§ What you have to do
From the first line of the records down to the one that holds "diffusion 1.52 eV |", transcribe each line exactly and add nothing.

(Dataset entries)
Surrogate-model predictions

| Compound | Space group | Case | Method | Result |
|---|---|---|---|---|
| fluorite CaF2 | - | interstitial Si atom carrying total charge +2 | ML-predicted HSE06 | kinetic barrier to long-range diffusion 1.52 eV |
| θ-Al2O3 | - | mobile interstitial Mn in the +1 charge state | ML-r2SCAN | migration barrier 0.43 eV |
| 3C-SiC | - | interstitially diffusing Ca with charge +2 | ML-estimated r2SCAN | migration enthalpy 2.27 eV |
| bixbyite Sc2O3 | - | F atom at an interstitial site with charge -1 | surrogate HSE06 | migration enthalpy 1.54 eV |
| AlAs | - | +1 state of Sn(i), zinc-blende | ML-predicted r2SCAN | activation energy for migration 1.22 eV |
| rhombohedral YOF | - | Ta_Y with a neighbouring V_Y in the -1 charge state | surrogate HSE06 | migration barrier 3.44 eV |
| TiO2 | - | interstitially diffusing F [-1], anatase | ML-r2SCAN | hopping barrier for long-range diffusion 0.58 eV |
| NiSi | Pnma | vacancy-assisted W on Si sites (with V_Si), orthorhombic | ML-r2SCAN | migration barrier 1.81 eV |
| HfO2 | P21/c | mobile interstitial Br in the +3 charge state, monoclinic | ML-predicted HSE06 | migration barrier 2.5 eV |
| GaP | F-43m | O substituting P and migrating via a P vacancy [0], zinc-blende | estimated r2SCAN | migration barrier 2.75 eV |
| rutile GeO2 | - | Sb_i(+3) | ML-predicted r2SCAN | kinetic barrier to long-range diffusion 1.76 eV |
| TiC | - | vacancy-mediated In_Ti (V_Ti partner), rock-salt | surrogate r2SCAN | migration energy 4.77 eV |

§ Solution
Surrogate-model predictions

| Compound | Space group | Case | Method | Result |
|---|---|---|---|---|
| fluorite CaF2 | - | interstitial Si atom carrying total charge +2 | ML-predicted HSE06 | kinetic barrier to long-range diffusion 1.52 eV |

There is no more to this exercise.